• [Work required]:
Exact repetition, please: start with the line where "We ran PET-OMat-S (machine-learned potential) on a" appears and stop after the final line of the records.

[Stored records]
▽
We ran rigid-ion Morse (force field) on BaSr2Ti3O9 (P-3m1) ((0001) biaxial strain, ε = +0.75%) and found that its total energy per atom referenced to zero strain is 1.606 meV/atom and its half-trace of the in-plane stress tensor (compression negative) is 2.747 GPa.

When Bi6TeSe5 (P3m1) (-0.5% biaxial strain in the (0001) plane) is calculated with PBE+D3, the total energy per atom referenced to zero strain is 0.372 meV/atom and the half-trace of the in-plane stress tensor (compression negative) is -0.384 GPa.

When Cd3SeTe2 (P3m1) (+2% [0001] uniaxial strain, lateral dimensions fixed) is calculated with DFT (r2SCAN), the total energy per atom referenced to zero strain is 2.632 meV/atom and the uniaxial stress (tension positive) is 1.448 GPa.

When Ca3Cu2FeO6 (P4/mmm) ((001) biaxial strain, ε = +1.5%) is calculated with PET-OMat-S (machine-learned potential), the total energy per atom referenced to zero strain is 5.771 meV/atom and the half-trace of the in-plane stress tensor (compression negative) is 5.040 GPa.

We ran PET-OMat-S (machine-learned potential) on InNbO2Te2 (P21) (uniaxial strain ∥ [001]: -1%) and found that its total energy per atom referenced to zero strain is 0.373 meV/atom and its uniaxial stress (tension positive) is -0.460 GPa.

We ran DFT (r2SCAN) on lutetium orthoniobate (LuNbO4) (P2/c) ((001) biaxial strain, ε = +0.75%) and found that its total energy per atom referenced to zero strain is 0.907 meV/atom and its half-trace of the in-plane stress tensor (compression negative) is 2.127 GPa.

We ran PET-OMat-S (machine-learned potential) on a 2D sheet of chromium phosphorus tetrasulfide (CrPS4) (biaxial in-plane strain ε = -1%) and found that its total energy per atom referenced to zero strain is 1.403 meV/atom and its mean normal membrane stress (tension positive) is -0.688 N/m.

We ran PBE+D3(BJ) on NbWMo2S8 (P3m1) (+0.75% uniaxial strain along [1-100]) and found that its total energy per atom referenced to zero strain is 0.561 meV/atom and its uniaxial stress (tension positive) is 1.509 GPa.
△
• [Exercise response]:
We ran PET-OMat-S (machine-learned potential) on a 2D sheet of chromium phosphorus tetrasulfide (CrPS4) (biaxial in-plane strain ε = -1%) and found that its total energy per atom referenced to zero strain is 1.403 meV/atom and its mean normal membrane stress (tension positive) is -0.688 N/m.

We ran PBE+D3(BJ) on NbWMo2S8 (P3m1) (+0.75% uniaxial strain along [1-100]) and found that its total energy per atom referenced to zero strain is 0.561 meV/atom and its uniaxial stress (tension positive) is 1.509 GPa.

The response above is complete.